## WORK INSTRUCTION:
All lines up to and including the one that contains "According to ML-r²SCAN, CrNi6Sn" are to be transcribed exactly, starting from the first line of the records.

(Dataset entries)
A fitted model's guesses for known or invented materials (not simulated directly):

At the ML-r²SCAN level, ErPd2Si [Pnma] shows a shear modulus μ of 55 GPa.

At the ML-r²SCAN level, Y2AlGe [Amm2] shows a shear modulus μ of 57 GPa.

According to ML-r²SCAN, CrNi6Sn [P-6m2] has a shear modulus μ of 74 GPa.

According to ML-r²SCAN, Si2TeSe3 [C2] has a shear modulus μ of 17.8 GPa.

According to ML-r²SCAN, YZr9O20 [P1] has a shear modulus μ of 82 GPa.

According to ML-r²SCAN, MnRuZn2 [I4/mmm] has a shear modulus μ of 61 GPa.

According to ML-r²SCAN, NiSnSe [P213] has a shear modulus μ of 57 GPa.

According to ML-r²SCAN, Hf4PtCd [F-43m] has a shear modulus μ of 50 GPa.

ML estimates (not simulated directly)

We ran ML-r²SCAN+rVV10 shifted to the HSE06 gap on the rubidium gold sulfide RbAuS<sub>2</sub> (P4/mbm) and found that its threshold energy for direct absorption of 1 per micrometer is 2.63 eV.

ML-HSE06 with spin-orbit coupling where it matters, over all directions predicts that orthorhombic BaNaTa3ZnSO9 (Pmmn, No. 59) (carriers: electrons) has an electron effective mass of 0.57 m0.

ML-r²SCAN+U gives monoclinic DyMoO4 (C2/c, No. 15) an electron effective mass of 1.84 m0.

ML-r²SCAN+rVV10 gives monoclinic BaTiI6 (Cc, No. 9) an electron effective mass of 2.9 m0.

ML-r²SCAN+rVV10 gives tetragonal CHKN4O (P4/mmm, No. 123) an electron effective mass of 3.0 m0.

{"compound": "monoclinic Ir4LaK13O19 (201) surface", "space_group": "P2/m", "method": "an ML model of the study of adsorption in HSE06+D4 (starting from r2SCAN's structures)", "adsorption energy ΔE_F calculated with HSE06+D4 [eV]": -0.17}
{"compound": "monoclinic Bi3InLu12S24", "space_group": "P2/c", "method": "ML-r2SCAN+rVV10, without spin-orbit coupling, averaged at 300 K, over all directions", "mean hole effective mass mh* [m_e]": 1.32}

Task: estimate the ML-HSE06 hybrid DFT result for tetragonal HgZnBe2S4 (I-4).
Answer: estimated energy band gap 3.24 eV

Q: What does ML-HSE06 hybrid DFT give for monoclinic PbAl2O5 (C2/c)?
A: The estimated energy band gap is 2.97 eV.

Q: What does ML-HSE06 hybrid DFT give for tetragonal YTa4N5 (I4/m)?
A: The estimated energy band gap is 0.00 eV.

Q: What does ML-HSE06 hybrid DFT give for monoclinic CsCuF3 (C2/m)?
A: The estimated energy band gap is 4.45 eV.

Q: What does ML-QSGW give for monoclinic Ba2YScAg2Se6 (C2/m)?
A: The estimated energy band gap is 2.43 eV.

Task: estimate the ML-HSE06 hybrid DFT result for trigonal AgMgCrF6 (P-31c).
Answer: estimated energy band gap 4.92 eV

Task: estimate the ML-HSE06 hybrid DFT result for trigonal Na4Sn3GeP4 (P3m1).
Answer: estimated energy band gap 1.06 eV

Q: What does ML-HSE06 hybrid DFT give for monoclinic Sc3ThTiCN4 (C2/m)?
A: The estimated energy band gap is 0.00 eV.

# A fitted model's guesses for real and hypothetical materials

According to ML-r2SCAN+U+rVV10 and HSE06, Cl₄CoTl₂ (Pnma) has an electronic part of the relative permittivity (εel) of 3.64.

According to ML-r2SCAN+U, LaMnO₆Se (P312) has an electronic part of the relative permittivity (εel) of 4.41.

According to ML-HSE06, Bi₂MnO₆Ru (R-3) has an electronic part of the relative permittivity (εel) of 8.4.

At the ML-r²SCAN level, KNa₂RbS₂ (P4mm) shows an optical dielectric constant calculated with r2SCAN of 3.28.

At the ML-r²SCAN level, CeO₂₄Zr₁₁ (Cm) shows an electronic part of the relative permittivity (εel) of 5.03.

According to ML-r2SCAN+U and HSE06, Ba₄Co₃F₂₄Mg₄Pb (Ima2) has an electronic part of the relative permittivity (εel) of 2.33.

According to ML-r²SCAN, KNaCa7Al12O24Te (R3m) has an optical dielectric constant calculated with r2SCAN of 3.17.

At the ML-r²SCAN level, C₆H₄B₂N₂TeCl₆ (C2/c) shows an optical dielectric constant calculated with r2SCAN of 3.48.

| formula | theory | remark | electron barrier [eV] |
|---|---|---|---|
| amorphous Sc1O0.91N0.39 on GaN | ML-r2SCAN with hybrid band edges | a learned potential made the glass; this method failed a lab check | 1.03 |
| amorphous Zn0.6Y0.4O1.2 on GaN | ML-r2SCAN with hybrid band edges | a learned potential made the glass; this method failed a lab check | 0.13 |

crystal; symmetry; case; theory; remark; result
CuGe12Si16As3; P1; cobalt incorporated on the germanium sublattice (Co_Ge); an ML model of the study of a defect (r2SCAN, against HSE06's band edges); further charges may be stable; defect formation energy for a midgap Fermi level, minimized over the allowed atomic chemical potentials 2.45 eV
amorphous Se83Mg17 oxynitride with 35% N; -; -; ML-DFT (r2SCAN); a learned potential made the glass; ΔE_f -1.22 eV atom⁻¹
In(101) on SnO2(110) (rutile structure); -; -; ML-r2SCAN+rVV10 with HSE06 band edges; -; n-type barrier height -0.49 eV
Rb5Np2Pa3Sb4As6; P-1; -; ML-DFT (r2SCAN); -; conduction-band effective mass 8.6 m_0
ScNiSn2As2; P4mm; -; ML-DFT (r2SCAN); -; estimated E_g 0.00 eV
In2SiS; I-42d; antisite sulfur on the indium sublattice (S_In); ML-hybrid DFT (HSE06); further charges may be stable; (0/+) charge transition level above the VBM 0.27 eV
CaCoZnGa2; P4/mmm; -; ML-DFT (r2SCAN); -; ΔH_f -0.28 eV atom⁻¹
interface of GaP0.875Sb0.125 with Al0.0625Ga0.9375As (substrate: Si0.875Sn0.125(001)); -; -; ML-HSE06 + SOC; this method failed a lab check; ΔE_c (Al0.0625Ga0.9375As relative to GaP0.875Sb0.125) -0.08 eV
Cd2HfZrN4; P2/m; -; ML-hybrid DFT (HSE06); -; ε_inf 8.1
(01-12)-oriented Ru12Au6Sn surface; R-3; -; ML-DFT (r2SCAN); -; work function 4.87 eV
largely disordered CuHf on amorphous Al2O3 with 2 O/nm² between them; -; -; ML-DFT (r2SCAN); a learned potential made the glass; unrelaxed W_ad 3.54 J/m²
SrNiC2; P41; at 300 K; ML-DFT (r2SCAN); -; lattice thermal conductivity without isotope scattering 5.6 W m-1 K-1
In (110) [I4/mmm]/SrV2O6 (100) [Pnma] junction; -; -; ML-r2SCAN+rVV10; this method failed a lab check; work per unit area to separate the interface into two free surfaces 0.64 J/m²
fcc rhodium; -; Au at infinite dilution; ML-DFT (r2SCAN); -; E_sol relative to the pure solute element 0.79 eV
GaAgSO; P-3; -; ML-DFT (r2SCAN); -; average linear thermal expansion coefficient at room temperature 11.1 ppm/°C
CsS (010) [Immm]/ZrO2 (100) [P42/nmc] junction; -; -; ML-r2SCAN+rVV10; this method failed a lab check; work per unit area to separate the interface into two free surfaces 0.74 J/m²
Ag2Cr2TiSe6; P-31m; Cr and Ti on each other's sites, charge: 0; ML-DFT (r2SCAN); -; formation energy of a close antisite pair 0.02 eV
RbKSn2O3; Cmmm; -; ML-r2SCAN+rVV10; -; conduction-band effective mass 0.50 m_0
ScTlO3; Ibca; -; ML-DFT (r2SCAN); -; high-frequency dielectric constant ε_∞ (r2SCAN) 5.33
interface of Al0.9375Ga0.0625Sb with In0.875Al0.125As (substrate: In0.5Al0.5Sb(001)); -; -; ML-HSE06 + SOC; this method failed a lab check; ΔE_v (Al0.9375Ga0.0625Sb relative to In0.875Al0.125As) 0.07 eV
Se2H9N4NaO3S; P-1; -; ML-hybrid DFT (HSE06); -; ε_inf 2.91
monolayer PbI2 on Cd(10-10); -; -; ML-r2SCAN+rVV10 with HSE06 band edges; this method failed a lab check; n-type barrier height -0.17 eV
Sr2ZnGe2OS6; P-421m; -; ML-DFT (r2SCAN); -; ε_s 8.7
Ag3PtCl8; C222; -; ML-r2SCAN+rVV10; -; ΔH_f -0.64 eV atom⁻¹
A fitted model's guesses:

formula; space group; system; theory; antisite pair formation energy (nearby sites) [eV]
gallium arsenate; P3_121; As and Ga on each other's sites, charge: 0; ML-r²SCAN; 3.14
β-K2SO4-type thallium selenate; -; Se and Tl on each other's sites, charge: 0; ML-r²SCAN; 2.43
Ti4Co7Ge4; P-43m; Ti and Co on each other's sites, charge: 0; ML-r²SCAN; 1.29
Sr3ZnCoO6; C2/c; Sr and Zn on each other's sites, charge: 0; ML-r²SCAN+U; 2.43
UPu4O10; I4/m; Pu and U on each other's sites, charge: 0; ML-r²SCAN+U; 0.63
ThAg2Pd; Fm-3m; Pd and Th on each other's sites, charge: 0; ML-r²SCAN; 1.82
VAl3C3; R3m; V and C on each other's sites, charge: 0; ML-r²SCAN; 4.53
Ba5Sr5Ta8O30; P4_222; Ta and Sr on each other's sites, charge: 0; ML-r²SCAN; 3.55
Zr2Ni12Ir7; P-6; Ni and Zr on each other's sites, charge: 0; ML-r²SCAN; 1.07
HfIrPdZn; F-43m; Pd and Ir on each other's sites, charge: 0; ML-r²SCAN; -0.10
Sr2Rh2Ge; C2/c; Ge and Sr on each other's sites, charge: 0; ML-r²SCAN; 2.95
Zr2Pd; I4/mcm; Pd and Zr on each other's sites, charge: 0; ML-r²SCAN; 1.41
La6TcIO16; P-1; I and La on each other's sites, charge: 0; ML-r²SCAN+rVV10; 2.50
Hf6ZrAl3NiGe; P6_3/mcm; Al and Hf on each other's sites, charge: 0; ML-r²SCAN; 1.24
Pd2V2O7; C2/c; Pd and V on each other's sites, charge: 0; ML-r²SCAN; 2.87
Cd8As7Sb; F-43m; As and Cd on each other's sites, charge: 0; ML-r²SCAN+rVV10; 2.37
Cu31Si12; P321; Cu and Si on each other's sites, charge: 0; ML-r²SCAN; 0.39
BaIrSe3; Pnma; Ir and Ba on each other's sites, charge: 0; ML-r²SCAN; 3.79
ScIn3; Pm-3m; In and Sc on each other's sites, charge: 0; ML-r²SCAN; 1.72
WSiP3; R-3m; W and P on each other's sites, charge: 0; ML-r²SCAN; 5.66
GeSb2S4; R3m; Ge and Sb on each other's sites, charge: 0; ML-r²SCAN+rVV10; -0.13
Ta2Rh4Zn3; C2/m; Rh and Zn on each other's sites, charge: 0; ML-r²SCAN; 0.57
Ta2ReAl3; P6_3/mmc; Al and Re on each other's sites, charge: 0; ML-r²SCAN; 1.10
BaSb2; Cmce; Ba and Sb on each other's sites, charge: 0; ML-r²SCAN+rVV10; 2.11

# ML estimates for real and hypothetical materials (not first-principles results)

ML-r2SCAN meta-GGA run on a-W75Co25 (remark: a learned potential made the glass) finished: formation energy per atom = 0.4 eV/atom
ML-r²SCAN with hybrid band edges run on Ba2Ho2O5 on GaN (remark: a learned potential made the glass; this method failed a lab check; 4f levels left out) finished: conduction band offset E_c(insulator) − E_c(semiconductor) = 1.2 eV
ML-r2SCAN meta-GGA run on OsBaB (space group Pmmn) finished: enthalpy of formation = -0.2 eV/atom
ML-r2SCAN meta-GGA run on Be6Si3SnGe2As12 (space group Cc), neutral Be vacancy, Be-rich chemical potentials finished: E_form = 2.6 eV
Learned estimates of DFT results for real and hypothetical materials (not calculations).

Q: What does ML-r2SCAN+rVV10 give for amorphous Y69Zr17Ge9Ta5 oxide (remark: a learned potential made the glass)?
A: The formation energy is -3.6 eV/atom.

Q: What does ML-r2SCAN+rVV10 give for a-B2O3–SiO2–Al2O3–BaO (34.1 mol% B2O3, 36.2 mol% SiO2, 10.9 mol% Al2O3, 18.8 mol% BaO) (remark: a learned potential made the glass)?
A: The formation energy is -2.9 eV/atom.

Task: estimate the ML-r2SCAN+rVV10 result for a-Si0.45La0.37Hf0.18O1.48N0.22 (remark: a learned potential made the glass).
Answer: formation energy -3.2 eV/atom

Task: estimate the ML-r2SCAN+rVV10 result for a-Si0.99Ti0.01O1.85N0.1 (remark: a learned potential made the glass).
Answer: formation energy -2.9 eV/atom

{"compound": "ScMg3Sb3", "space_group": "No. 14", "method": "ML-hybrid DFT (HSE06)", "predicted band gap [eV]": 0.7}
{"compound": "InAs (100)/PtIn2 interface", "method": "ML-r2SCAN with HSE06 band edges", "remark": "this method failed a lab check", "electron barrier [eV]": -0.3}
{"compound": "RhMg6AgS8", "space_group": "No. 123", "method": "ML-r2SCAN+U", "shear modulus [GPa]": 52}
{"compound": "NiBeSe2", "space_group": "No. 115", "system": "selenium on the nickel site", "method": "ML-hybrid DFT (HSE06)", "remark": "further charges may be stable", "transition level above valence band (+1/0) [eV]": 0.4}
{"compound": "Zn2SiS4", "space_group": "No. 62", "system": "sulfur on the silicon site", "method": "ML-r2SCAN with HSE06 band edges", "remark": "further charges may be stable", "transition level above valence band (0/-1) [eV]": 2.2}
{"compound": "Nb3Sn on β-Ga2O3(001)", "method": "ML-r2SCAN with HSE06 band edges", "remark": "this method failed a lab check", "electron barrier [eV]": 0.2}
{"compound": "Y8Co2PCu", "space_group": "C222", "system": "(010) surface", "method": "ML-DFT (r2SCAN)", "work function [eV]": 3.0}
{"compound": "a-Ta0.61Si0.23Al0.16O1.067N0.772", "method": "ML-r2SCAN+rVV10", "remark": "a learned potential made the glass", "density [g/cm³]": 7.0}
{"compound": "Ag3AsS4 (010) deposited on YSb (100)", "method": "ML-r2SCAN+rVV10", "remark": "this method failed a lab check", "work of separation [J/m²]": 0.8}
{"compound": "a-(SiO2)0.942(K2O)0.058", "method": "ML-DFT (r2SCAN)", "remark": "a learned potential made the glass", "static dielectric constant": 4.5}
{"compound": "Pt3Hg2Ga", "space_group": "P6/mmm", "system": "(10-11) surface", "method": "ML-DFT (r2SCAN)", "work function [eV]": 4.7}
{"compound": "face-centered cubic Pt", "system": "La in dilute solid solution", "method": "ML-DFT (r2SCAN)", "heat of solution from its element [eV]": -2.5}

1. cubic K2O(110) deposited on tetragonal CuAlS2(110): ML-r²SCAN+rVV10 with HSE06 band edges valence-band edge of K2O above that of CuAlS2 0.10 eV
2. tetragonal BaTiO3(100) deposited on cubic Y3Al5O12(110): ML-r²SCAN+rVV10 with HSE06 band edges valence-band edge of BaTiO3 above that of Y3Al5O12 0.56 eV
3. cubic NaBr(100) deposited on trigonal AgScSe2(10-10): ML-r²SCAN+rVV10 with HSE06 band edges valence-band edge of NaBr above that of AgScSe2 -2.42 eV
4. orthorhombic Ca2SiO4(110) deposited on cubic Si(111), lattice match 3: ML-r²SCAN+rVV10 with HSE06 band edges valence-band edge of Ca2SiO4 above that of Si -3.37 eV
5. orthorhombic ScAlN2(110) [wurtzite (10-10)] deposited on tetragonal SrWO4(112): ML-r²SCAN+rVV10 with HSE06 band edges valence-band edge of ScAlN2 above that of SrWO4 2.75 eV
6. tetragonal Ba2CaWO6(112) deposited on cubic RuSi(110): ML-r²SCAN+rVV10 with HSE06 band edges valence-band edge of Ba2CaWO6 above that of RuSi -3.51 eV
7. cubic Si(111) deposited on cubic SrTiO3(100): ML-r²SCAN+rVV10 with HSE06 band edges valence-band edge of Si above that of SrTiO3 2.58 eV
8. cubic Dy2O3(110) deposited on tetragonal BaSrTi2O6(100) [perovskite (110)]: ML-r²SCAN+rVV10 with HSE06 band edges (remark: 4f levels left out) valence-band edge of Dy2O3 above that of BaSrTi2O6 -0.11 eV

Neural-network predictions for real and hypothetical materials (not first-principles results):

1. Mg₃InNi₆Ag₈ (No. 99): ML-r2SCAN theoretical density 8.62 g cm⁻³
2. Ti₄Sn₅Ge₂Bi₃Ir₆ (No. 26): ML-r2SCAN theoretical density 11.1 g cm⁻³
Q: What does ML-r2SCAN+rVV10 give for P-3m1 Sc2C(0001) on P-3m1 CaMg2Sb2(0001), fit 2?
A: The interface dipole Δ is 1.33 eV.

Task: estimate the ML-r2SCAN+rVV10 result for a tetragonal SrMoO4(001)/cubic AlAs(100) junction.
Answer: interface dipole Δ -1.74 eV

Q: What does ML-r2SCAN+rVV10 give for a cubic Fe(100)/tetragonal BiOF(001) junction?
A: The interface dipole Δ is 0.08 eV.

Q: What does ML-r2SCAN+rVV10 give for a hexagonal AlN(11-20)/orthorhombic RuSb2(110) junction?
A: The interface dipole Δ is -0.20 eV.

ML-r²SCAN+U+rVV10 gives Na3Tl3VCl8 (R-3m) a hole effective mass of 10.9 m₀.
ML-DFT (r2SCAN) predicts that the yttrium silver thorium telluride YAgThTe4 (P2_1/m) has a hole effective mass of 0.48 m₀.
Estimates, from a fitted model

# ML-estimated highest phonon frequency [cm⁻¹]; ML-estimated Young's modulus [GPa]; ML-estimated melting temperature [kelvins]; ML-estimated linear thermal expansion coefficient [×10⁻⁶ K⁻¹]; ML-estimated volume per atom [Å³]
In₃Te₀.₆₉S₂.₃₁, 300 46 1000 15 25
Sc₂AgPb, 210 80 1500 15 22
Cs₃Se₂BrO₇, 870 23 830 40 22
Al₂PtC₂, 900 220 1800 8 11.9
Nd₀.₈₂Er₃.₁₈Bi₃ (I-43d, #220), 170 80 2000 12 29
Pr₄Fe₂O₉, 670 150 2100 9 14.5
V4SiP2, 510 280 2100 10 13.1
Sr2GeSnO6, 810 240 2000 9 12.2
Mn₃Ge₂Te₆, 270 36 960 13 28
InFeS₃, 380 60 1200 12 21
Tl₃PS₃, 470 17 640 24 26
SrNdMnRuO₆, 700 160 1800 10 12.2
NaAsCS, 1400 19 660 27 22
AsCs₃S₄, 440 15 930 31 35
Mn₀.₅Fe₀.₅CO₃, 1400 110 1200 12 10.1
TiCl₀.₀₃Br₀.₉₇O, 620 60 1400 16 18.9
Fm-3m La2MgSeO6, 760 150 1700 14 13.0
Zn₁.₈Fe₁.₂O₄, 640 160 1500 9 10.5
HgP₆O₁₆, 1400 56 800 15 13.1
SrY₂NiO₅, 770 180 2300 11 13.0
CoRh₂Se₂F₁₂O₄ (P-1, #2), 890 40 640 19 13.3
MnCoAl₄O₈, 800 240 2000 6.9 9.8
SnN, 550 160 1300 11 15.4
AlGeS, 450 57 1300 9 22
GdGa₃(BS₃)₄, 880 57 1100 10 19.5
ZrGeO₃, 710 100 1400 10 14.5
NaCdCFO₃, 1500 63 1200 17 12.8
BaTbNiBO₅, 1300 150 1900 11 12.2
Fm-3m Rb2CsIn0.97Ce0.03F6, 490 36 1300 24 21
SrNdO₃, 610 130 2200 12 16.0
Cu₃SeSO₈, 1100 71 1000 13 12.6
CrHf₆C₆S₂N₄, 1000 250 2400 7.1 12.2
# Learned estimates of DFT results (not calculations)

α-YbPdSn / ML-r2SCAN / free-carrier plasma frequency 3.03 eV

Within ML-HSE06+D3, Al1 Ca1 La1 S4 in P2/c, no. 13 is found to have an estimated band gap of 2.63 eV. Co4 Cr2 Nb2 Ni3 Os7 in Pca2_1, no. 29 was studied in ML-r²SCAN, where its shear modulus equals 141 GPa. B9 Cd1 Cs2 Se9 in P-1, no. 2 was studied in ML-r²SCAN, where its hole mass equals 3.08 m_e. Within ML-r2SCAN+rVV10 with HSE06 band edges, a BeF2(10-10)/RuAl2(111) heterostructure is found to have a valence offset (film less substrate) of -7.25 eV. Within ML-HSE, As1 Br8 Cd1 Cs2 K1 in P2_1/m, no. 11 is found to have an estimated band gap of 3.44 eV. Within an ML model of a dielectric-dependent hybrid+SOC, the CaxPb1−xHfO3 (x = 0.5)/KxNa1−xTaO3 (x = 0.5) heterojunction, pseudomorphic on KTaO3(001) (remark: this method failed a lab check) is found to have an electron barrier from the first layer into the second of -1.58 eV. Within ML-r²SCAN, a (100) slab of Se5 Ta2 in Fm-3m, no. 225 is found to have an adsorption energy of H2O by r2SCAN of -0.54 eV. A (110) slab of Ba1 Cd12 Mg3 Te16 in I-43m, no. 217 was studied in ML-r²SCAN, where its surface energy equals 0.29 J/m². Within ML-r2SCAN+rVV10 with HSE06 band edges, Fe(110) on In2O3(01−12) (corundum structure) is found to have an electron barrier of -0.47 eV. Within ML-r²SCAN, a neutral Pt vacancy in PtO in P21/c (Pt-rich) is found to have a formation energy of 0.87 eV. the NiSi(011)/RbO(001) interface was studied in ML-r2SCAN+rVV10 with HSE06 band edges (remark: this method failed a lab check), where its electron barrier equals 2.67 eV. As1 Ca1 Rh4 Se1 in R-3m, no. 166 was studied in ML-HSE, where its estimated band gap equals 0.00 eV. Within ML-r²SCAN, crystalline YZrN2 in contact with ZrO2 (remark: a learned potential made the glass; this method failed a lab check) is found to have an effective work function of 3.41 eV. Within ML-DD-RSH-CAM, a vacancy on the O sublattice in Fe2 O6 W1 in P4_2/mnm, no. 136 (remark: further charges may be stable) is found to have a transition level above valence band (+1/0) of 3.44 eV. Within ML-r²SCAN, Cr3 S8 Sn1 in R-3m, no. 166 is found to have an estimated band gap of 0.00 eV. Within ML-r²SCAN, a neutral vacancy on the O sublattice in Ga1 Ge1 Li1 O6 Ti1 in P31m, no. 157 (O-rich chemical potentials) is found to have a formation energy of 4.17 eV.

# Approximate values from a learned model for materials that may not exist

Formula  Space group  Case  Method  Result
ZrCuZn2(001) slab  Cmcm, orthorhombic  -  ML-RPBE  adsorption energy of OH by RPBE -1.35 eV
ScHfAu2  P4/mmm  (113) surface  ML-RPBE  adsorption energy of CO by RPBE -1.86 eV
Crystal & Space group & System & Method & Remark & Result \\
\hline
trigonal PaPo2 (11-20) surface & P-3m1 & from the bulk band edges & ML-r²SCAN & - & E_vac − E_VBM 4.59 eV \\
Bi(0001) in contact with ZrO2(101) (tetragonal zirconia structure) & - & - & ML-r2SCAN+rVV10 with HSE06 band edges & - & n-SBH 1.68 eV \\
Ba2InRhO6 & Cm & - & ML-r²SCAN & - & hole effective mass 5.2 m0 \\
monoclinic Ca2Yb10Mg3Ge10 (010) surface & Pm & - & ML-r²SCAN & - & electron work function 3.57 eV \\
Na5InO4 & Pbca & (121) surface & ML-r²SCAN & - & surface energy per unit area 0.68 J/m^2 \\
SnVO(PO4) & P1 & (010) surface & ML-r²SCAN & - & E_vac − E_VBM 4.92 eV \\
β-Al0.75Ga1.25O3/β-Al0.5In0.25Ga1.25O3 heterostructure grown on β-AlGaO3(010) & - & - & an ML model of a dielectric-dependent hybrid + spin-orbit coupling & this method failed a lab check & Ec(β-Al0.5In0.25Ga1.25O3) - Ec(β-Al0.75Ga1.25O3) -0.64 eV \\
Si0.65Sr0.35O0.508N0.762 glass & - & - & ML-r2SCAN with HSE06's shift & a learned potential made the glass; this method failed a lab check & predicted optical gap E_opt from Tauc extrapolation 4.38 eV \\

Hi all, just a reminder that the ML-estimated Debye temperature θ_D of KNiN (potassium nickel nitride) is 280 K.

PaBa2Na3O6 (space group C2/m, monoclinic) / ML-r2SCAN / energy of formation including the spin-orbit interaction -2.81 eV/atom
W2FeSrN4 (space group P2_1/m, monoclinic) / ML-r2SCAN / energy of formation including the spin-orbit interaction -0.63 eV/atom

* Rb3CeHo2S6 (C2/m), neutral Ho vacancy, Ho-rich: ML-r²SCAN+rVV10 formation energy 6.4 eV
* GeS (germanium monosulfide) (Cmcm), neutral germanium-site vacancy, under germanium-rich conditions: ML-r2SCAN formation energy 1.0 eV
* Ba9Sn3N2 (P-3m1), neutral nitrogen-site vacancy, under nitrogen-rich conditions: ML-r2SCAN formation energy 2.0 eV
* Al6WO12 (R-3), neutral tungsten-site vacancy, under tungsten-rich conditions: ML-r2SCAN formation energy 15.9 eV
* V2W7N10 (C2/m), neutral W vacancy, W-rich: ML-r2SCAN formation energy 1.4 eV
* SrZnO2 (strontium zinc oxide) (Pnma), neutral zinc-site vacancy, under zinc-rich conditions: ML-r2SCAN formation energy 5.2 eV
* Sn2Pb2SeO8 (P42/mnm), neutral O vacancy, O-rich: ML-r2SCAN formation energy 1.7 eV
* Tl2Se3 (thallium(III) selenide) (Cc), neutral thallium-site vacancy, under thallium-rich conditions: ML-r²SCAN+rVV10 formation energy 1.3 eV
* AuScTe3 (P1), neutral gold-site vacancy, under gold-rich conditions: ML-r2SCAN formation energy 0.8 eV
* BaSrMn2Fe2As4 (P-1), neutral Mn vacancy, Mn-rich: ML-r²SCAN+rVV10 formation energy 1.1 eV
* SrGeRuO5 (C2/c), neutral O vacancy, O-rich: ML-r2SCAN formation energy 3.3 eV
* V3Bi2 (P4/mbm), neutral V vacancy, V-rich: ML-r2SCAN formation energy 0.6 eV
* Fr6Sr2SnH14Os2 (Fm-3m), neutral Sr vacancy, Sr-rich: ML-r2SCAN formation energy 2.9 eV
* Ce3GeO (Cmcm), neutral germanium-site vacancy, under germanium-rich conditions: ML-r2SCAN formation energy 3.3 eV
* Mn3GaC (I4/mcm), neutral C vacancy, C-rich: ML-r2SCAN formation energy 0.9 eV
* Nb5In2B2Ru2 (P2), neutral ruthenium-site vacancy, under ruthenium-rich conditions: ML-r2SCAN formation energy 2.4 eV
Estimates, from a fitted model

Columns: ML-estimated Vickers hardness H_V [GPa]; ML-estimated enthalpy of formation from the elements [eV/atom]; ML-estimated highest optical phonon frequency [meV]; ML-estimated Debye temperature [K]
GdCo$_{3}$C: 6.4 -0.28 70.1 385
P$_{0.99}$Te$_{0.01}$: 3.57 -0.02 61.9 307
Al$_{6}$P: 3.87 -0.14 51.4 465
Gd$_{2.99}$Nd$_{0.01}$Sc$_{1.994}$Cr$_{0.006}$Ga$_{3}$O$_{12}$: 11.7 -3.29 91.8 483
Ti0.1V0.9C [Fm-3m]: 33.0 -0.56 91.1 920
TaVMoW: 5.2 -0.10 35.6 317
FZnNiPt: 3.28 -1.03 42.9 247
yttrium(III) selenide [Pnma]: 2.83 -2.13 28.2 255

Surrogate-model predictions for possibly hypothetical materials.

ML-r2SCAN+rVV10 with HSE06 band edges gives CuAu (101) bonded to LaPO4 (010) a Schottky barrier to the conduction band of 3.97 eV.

## OUTPUT FOR THIS TASK:
A fitted model's guesses for known or invented materials (not simulated directly):

At the ML-r²SCAN level, ErPd2Si [Pnma] shows a shear modulus μ of 55 GPa.

At the ML-r²SCAN level, Y2AlGe [Amm2] shows a shear modulus μ of 57 GPa.

According to ML-r²SCAN, CrNi6Sn [P-6m2] has a shear modulus μ of 74 GPa.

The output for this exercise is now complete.